*Work required*. Where does "from" appear in the data? Return each line that holds it.

(Stored data)
■ ■ ■ ■ ■

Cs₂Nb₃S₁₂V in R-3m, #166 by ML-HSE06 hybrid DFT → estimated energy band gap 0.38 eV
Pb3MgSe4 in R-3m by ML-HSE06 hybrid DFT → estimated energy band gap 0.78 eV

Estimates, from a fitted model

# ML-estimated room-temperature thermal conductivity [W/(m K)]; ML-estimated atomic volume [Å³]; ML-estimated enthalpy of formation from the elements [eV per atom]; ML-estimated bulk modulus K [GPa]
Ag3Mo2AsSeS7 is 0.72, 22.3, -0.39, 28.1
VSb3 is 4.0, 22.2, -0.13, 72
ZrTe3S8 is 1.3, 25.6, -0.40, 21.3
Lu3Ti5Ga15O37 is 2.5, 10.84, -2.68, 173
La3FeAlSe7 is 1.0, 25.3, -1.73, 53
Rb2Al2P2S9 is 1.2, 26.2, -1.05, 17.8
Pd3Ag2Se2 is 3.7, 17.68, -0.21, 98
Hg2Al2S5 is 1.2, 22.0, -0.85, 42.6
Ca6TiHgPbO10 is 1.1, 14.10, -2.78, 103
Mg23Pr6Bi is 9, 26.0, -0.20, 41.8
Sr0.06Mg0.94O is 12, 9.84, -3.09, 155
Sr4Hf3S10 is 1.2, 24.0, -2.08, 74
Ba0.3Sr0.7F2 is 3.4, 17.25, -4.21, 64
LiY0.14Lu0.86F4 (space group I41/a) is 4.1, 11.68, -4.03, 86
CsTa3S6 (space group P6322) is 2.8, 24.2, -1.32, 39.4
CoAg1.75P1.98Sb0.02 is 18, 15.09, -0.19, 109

■ ■ ■ ■ ■

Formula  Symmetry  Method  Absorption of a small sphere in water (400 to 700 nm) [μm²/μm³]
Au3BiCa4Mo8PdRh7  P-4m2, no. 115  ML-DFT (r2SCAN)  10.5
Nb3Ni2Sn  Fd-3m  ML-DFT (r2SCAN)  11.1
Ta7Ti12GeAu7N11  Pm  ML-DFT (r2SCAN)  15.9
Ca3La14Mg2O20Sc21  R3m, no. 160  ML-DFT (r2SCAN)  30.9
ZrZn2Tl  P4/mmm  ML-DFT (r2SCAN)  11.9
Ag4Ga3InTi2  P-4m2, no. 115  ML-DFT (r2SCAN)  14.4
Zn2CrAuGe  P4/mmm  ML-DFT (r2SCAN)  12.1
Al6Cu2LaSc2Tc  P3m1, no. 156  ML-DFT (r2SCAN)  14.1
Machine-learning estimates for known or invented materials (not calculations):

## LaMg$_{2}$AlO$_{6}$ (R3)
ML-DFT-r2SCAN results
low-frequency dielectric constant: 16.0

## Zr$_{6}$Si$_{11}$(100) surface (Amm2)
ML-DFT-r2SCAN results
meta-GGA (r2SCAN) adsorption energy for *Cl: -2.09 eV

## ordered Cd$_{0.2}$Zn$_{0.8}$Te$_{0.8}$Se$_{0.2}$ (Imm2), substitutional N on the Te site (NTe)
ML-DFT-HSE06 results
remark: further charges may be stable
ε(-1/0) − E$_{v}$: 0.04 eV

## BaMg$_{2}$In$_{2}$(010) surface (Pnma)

■ ■ ■ ■ ■

*Task solution*.
Estimates, from a fitted model
# ML-estimated room-temperature thermal conductivity [W/(m K)]; ML-estimated atomic volume [Å³]; ML-estimated enthalpy of formation from the elements [eV per atom]; ML-estimated bulk modulus K [GPa]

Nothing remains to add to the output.